* Requirement *
Copy each line of the listing below where the word "calculation" turns up.

* Data shown *

- reaction Ru(Me-amd)2* + O* → Ru(CH3NC(CH3)NCH2)(Me-amd)* + OH* on Ru(0001), Me-amd: N,N'-dimethylacetamidinate: r2SCAN+rVV10//rev-vdW-DF2 (remark: the same calculation in rev-vdW-DF2 missed its lab check) E_TS − E_IS, with the reactants adsorbed separately as the initial state 1.55 eV
- hydrogenation of the surface acac ligand to Hacac* by HCOOH*, leaving HCOO*, on Mo(110), Hacac: acetylacetone (enol), acac: acetylacetonate: rev-vdW-DF2 (remark: this method missed its lab check) E_TS − E_IS, with the reactants adsorbed separately as the initial state 0.46 eV
- the reaction Rh(acac)3* + H* → Rh(acac)2* + Hacac* on Rh(111), Hacac: acetylacetone (enol), acac: acetylacetonate: RPBE//rev-vdW-DF2 (remark: only an estimate, as no saddle converged) E_TS − E_IS, with the reactants adsorbed separately as the initial state 1.60 eV
- elementary step BH₃* + F* ⟶ BH₂* + HF* on F-precovered Ir(111) at 7.8 F per nm², 1.03 nm² cell: optB88-vdW//rev-vdW-DF2 (remark: the same calculation in rev-vdW-DF2 missed its lab check on clean surfaces' barriers) E_TS − E_IS, with the reactants adsorbed separately as the initial state 0.62 eV, transition-state energy relative to that on the clean surface, both referenced to the gas phase 0.08 eV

* Final answer *
- reaction Ru(Me-amd)2* + O* → Ru(CH3NC(CH3)NCH2)(Me-amd)* + OH* on Ru(0001), Me-amd: N,N'-dimethylacetamidinate: r2SCAN+rVV10//rev-vdW-DF2 (remark: the same calculation in rev-vdW-DF2 missed its lab check) E_TS − E_IS, with the reactants adsorbed separately as the initial state 1.55 eV
- elementary step BH₃* + F* ⟶ BH₂* + HF* on F-precovered Ir(111) at 7.8 F per nm², 1.03 nm² cell: optB88-vdW//rev-vdW-DF2 (remark: the same calculation in rev-vdW-DF2 missed its lab check on clean surfaces' barriers) E_TS − E_IS, with the reactants adsorbed separately as the initial state 0.62 eV, transition-state energy relative to that on the clean surface, both referenced to the gas phase 0.08 eV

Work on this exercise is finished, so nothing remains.